■ What is required ■
Find the line holding "MoYbN3, 22.7" in the entries below. Give it again exactly, along with every line after it up to and including the line holding "mid gap 1.7 eV".

■ Material supplied ■
◇ ◇ ◇ ◇ ◇
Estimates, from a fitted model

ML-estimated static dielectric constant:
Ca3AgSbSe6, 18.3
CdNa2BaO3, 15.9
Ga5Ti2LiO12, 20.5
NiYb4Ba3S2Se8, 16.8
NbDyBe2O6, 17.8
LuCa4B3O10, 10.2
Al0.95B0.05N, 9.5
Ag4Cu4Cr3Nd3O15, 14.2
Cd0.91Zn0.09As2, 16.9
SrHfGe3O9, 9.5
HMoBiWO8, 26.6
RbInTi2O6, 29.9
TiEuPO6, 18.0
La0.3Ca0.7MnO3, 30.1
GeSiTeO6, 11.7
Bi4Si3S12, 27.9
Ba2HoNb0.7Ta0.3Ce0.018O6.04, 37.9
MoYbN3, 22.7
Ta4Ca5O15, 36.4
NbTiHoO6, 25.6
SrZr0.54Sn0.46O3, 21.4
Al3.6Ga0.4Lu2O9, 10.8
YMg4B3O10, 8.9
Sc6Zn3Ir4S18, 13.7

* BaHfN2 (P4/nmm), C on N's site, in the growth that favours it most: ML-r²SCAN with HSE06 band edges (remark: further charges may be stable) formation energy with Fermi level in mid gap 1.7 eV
◇ ◇ ◇ ◇ ◇
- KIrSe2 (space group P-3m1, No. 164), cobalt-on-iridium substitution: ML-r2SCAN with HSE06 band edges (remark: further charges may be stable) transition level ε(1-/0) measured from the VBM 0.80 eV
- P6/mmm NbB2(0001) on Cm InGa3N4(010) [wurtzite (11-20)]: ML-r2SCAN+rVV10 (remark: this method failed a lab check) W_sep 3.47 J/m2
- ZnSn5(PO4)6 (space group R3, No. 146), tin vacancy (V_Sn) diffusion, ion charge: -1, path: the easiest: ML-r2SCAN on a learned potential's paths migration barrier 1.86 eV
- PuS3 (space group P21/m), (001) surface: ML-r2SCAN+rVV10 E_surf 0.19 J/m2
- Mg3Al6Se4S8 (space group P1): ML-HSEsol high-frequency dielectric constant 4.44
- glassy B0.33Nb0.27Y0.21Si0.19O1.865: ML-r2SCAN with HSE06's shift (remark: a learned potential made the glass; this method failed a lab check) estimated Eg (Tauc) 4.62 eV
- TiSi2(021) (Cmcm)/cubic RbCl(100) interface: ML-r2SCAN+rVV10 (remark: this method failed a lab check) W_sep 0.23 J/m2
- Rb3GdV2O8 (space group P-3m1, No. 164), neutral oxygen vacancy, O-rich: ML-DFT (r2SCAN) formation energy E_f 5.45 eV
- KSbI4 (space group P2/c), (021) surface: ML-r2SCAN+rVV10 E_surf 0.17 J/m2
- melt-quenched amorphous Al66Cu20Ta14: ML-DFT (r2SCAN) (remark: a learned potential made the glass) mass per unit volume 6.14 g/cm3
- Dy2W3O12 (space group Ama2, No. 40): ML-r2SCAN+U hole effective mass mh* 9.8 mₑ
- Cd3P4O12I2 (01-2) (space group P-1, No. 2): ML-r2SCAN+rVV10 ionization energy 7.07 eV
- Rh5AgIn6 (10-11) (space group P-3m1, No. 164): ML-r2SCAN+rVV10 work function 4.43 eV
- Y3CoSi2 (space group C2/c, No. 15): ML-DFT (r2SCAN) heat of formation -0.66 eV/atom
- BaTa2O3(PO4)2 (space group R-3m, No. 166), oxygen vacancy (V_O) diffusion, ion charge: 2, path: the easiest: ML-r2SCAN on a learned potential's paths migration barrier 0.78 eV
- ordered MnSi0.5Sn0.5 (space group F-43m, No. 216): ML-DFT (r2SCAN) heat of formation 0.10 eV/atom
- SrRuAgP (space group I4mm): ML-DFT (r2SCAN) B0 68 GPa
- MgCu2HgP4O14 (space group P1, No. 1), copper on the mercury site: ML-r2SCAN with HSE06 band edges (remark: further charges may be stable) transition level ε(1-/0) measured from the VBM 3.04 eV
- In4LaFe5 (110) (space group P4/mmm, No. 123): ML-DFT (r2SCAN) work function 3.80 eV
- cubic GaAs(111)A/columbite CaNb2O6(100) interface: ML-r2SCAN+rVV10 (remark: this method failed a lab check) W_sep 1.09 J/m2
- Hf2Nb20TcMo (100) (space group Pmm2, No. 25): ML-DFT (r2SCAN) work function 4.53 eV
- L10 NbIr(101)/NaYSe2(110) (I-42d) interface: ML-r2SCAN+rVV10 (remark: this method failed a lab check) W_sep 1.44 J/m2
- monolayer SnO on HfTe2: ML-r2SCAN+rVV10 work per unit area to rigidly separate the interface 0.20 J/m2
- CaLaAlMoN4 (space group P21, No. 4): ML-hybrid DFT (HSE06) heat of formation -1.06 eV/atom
◇ ◇ ◇ ◇ ◇
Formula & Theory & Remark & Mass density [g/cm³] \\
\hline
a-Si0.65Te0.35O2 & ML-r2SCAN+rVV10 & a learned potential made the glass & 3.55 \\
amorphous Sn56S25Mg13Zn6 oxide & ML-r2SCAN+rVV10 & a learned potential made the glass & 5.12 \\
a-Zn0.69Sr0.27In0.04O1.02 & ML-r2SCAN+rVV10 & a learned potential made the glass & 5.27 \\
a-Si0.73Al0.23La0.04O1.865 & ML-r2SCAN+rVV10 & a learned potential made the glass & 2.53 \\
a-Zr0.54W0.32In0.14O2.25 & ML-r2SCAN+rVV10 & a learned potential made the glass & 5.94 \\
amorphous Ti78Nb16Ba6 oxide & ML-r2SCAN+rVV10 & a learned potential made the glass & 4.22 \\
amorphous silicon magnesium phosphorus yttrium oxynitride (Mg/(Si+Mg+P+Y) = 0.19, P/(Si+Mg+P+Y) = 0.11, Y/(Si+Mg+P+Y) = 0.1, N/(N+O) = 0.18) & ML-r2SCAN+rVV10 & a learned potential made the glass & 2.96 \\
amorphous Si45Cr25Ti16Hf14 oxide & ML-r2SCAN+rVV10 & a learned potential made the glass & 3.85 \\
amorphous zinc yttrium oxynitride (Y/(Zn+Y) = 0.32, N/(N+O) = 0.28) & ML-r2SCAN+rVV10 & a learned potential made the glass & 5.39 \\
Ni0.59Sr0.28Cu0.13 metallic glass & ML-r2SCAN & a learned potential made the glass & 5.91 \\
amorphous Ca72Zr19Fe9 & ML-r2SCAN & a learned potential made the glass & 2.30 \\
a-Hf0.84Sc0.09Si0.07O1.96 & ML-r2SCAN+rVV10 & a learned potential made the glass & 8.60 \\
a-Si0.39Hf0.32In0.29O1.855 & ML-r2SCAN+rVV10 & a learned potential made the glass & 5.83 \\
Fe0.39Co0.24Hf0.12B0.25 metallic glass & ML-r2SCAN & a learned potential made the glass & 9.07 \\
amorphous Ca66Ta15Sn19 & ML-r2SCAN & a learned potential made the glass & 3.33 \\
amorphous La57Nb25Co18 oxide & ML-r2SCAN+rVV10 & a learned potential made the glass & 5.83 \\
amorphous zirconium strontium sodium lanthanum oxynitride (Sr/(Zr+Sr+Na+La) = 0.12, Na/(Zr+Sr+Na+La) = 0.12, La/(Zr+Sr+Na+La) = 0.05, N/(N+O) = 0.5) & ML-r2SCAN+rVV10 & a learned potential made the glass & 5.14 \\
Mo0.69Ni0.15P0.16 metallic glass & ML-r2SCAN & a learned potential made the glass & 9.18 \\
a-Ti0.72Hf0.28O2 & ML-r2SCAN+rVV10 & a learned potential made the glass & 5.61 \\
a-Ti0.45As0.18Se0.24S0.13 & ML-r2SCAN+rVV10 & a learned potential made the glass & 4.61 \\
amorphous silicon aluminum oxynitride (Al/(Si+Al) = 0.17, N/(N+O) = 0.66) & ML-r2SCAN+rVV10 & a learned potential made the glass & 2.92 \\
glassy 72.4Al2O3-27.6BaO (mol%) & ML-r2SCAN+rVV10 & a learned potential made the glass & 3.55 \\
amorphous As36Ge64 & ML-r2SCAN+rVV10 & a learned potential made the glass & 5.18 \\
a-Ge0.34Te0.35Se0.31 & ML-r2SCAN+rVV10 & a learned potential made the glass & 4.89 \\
◇ ◇ ◇ ◇ ◇
■ Finished task ■
MoYbN3, 22.7
Ta4Ca5O15, 36.4
NbTiHoO6, 25.6
SrZr0.54Sn0.46O3, 21.4
Al3.6Ga0.4Lu2O9, 10.8
YMg4B3O10, 8.9
Sc6Zn3Ir4S18, 13.7

* BaHfN2 (P4/nmm), C on N's site, in the growth that favours it most: ML-r²SCAN with HSE06 band edges (remark: further charges may be stable) formation energy with Fermi level in mid gap 1.7 eV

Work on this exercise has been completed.